HOW TO COMPLETE THIS TASK =
Using the records below, locate all lines containing "basal" and return them.

__________________________________________________

First-principles data

Cu3 Mo1 (P4/mmm), on the lattice of TaCu3
functional: BEEF-vdW
density of states within about 0.2 eV of the Fermi level: 0.652 states/eV per atom
mean Fermi velocity: 4.322 10⁵ m/s

Al2 Cu1 Mo1 (P4/mmm)
functional: MS-B86bl
density of states within about 0.2 eV of the Fermi level: 0.530 states/eV per atom

C1 Hf1 Nb1 S1 (P-6m2)
functional: r²SCAN+SOC
density of states within about 0.2 eV of the Fermi level: 0.325 states/eV per atom

Al4 Ni1 Rh1 (I422)
functional: HSE12s
density of states within about 0.2 eV of the Fermi level: 0.345 states/eV per atom

BaSb2O6 (P4/mmm), +2% biaxial strain in the (001) plane
functional: AM05
density of states within about 0.2 eV of the Fermi level: 0.264 states/eV per atom

Al1 Ca4 Ga2 (R-3m)
functional: BEEF-vdW
density of states within about 0.2 eV of the Fermi level: 0.612 states/eV per atom

C1 Ni6 Zn2 (Fm-3m)
functional: r2SCAN
density of states within about 0.2 eV of the Fermi level: 0.178 states/eV per atom

La3Al2 (Immm), on the lattice of La3In2
functional: LAK
density of states within about 0.2 eV of the Fermi level: 0.733 states/eV per atom

Cu1 Ni1 Ru1 (P4mm)
functional: vdW-DF-cx
density of states within about 0.2 eV of the Fermi level: 1.232 states/eV per atom
spin polarisation near the Fermi level: -5.02 %
largest spin moment on one atom: 0.303 μB

TaW4Nb (P-3m1)
functional: HSE06
density of states within about 0.2 eV of the Fermi level: 0.391 states/eV per atom

Ge1 Pb2 Sn1 (P-4m2)
functional: LDA
density of states within about 0.2 eV of the Fermi level: 0.194 states/eV per atom
mean Fermi velocity: 7.025 10⁵ m/s

Nb2Ta2CN2 (Imm2)
functional: LDA
density of states within about 0.2 eV of the Fermi level: 0.441 states/eV per atom

Cu5 Ti1 (Cmmm), on the lattice of TiPt5
functional: vdW-DF-C09
density of states within about 0.2 eV of the Fermi level: 0.896 states/eV per atom

Sb2 Sc3 Te1 (P-3m1)
functional: HSE06
density of states within about 0.2 eV of the Fermi level: 0.315 states/eV per atom

PtPd (Pmmn)
functional: rev-vdW-DF2
density of states within about 0.2 eV of the Fermi level: 2.001 states/eV per atom
mean Fermi velocity: 2.631 10⁵ m/s

As1 B3 In1 P3 (P3m1)
functional: HISS
density of states within about 0.2 eV of the Fermi level: 0.131 states/eV per atom

B1 Pd2 (Pnnm)
functional: MN15-L
density of states within about 0.2 eV of the Fermi level: 0.253 states/eV per atom

Cu1 Pt2 Y1 (P4/mmm)
functional: AM05
density of states within about 0.2 eV of the Fermi level: 0.159 states/eV per atom
mean Fermi velocity: 6.719 10⁵ m/s

Mn1 Ta2 Ti3 (R-3m)
functional: AM05
density of states within about 0.2 eV of the Fermi level: 0.860 states/eV per atom

Au1 Cu1 Y2 (Fm-3m), on the lattice of Y2CuGa
functional: MS0
density of states within about 0.2 eV of the Fermi level: 0.530 states/eV per atom
mean Fermi velocity: 4.915 10⁵ m/s

Ga1 Y1 Zn1 (P6_3mc), at 8 GPa
functional: PBEsol
density of states within about 0.2 eV of the Fermi level: 0.163 states/eV per atom

MgYInCu (F-43m), on the lattice of MgYAgCu
functional: HSE06
density of states within about 0.2 eV of the Fermi level: 0.287 states/eV per atom
mean Fermi velocity: 8.814 10⁵ m/s

Cr1 V5 (P4/mmm), on the lattice of Ta5Cr
functional: r2SCAN
remark: doubtful
density of states within about 0.2 eV of the Fermi level: 1.218 states/eV per atom
spin polarisation near the Fermi level: -13.69 %
largest spin moment on one atom: 3.384 μB

In3 Sc2 Y1 (P4/mmm)
functional: HSE06
density of states within about 0.2 eV of the Fermi level: 0.473 states/eV per atom

Mo4 Ta1 (I4/m), +1.2% biaxial strain in the (001) plane
functional: HSE06
density of states within about 0.2 eV of the Fermi level: 0.383 states/eV per atom
energy relative to the unstrained cell: 7.911 meV/atom
mean in-plane stress, positive in tension: 6.553 GPa

C2 F1 Hf3 (P-3m1), on the lattice of Hf3C2N
functional: r2SCAN
density of states within about 0.2 eV of the Fermi level: 0.281 states/eV per atom

Ag2 Au1 Mn1 S4 (I-42m), -0.5% biaxial strain in the (001) plane
functional: SCAN+rVV10
density of states within about 0.2 eV of the Fermi level: 0.489 states/eV per atom
spin polarisation near the Fermi level: 51.45 %
largest spin moment on one atom: 3.166 μB

Ag2 In4 Zr1 (P4/mmm)
functional: optB88-vdW
density of states within about 0.2 eV of the Fermi level: 0.328 states/eV per atom

Al4 Cd1 Rh1 Y2 (Amm2)
functional: HSE06
density of states within about 0.2 eV of the Fermi level: 0.264 states/eV per atom

Ca2 Cu3 Y1 (P4/mmm), on the lattice of Ca2YZn3
functional: PBEsol
density of states within about 0.2 eV of the Fermi level: 0.760 states/eV per atom
Drude plasma energy (mean over directions): 4.691 eV
Drude plasma energy (in the basal plane): 5.067 eV
resistivity times mean free path, ρλ (mean over directions): 11.35 10⁻¹⁶ Ω m²
resistivity times mean free path, ρλ (in the basal plane): 10.36 10⁻¹⁶ Ω m²
resistivity times mean free path, ρλ (along c): 14.05 10⁻¹⁶ Ω m²

As1 Ba1 Ru1 (P4/nmm), -2% biaxial strain in the (001) plane
functional: HSE06
density of states within about 0.2 eV of the Fermi level: 0.480 states/eV per atom
energy relative to the unstrained cell: 9.878 meV/atom
mean in-plane stress, positive in tension: -2.849 GPa

Al2 Ni1 Sc1 (Cmcm)
functional: HSE06
density of states within about 0.2 eV of the Fermi level: 0.332 states/eV per atom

__________________________________________________

OUTPUT =
Drude plasma energy (in the basal plane): 5.067 eV
resistivity times mean free path, ρλ (in the basal plane): 10.36 10⁻¹⁶ Ω m²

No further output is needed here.